(PROBLEM DETAILS)
Looking at the listing below, retype exactly the lines starting at the one containing "Al 12.574 -0.001 5.149" and ending at the one containing "O 7.463 4.79 6.466", both included, and nothing else.

RECORDS PROVIDED Start Marker

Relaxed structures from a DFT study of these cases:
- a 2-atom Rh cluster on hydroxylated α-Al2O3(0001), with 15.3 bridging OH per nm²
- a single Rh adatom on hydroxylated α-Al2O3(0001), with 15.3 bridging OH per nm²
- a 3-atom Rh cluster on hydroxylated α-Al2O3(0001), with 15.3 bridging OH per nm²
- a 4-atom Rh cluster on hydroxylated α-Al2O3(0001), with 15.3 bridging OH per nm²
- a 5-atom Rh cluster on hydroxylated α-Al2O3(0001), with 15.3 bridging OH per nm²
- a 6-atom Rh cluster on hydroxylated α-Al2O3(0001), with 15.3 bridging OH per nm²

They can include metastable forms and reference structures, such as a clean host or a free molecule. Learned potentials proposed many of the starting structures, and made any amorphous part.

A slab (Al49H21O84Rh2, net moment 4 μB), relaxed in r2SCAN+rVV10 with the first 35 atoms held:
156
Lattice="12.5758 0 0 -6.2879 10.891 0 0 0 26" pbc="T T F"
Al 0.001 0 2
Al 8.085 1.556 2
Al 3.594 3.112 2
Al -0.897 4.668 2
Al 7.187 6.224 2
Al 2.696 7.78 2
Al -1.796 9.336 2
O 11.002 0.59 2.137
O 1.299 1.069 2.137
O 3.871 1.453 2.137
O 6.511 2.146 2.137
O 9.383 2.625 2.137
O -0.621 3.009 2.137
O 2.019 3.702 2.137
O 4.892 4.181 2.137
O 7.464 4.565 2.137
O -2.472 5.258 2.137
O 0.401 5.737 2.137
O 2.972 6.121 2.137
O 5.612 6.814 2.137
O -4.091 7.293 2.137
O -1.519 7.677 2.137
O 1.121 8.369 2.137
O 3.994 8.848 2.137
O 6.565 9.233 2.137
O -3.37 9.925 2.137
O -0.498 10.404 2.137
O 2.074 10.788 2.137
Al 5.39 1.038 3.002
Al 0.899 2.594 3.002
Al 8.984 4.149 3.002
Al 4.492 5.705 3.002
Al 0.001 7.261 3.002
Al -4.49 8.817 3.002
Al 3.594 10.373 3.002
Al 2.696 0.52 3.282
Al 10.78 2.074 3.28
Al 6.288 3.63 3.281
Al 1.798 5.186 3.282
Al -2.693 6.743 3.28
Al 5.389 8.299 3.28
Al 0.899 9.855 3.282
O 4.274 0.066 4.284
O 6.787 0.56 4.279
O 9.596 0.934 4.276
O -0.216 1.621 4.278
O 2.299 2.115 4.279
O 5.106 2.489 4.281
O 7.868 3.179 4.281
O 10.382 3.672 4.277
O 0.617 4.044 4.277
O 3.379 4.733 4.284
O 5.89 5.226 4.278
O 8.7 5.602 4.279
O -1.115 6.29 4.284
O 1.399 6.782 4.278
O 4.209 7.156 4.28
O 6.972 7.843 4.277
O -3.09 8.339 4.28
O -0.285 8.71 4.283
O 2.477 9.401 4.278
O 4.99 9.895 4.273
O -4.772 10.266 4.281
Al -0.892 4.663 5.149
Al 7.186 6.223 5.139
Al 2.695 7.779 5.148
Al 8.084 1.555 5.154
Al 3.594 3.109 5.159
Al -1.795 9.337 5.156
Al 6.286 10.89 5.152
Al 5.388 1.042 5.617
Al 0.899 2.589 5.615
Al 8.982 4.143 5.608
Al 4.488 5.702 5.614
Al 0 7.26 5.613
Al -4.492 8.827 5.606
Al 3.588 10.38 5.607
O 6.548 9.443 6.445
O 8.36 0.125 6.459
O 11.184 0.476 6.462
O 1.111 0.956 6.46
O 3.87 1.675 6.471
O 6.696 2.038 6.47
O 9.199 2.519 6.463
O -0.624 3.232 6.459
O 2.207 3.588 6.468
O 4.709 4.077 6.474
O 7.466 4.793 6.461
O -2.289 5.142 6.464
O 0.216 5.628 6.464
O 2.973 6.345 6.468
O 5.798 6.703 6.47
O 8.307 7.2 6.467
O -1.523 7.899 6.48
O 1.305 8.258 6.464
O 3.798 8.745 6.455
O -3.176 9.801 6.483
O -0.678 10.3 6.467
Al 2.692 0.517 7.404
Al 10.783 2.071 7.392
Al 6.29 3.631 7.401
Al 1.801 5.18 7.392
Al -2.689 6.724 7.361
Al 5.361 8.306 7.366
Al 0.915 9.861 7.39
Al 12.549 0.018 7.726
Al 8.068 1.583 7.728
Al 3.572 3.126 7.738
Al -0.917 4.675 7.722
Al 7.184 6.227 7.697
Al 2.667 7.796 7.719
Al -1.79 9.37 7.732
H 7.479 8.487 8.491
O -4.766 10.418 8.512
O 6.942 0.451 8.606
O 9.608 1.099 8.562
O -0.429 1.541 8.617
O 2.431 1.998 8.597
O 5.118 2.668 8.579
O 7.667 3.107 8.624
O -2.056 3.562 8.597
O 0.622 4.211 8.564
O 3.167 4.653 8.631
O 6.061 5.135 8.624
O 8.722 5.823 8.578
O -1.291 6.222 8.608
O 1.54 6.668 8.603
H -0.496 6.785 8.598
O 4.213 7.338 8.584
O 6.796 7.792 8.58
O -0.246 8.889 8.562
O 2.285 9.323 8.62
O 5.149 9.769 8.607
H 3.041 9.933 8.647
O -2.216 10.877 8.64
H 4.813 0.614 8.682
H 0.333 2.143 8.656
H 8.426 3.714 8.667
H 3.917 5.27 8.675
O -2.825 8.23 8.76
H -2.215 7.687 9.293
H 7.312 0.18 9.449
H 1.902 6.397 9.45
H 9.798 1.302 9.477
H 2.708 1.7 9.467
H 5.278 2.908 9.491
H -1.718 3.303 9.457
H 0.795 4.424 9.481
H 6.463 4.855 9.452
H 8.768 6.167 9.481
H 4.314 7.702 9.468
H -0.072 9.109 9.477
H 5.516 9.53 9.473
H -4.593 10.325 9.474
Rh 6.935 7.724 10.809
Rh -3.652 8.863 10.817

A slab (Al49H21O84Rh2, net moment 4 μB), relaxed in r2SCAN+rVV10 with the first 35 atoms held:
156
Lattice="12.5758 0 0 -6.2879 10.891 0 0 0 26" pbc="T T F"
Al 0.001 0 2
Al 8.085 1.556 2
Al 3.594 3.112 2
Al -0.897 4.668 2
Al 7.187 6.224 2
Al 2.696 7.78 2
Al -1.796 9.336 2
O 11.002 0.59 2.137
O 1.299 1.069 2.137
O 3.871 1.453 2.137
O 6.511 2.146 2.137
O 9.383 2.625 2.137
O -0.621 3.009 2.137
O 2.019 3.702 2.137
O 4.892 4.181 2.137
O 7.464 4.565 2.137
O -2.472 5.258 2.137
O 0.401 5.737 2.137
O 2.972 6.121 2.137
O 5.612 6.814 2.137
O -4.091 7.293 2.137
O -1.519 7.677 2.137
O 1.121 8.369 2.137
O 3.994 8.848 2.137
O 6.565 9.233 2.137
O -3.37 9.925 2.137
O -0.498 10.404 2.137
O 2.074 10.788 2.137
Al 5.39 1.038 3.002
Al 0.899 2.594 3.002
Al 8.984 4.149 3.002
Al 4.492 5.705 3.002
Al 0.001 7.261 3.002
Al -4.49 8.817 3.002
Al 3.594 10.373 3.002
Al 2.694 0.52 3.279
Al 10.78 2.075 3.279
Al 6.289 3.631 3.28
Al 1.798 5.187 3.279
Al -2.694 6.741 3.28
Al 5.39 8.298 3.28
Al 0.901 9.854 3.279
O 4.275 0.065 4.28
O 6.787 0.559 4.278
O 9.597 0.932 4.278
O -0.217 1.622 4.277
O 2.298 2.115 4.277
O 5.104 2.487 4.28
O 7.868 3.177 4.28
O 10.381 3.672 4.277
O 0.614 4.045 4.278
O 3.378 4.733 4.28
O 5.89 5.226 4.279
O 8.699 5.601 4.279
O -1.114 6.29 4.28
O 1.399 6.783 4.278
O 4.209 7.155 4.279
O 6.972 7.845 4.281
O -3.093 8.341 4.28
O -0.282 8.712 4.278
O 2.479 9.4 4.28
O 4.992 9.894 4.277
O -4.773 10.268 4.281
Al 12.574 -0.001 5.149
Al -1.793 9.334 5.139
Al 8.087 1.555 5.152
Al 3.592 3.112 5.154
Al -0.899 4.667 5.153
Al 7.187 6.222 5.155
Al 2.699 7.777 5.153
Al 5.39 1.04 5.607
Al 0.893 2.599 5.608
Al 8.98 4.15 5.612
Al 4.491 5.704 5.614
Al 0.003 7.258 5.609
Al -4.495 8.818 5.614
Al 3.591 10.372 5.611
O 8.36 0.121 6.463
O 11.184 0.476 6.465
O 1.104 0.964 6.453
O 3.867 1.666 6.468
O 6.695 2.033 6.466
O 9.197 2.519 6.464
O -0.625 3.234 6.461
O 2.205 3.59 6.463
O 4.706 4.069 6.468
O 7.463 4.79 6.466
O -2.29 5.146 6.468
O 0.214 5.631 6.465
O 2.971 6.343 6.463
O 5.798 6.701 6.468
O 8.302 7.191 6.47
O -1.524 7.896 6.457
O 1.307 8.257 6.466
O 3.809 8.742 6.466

RECORDS PROVIDED End Marker
RECORDS PROVIDED Start Marker

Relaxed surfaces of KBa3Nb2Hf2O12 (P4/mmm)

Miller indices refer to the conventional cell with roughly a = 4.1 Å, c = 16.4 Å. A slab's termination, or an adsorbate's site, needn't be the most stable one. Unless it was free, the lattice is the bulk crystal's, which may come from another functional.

RECORDS PROVIDED End Marker

(ANSWER BOX)
Al 12.574 -0.001 5.149
Al -1.793 9.334 5.139
Al 8.087 1.555 5.152
Al 3.592 3.112 5.154
Al -0.899 4.667 5.153
Al 7.187 6.222 5.155
Al 2.699 7.777 5.153
Al 5.39 1.04 5.607
Al 0.893 2.599 5.608
Al 8.98 4.15 5.612
Al 4.491 5.704 5.614
Al 0.003 7.258 5.609
Al -4.495 8.818 5.614
Al 3.591 10.372 5.611
O 8.36 0.121 6.463
O 11.184 0.476 6.465
O 1.104 0.964 6.453
O 3.867 1.666 6.468
O 6.695 2.033 6.466
O 9.197 2.519 6.464
O -0.625 3.234 6.461
O 2.205 3.59 6.463
O 4.706 4.069 6.468
O 7.463 4.79 6.466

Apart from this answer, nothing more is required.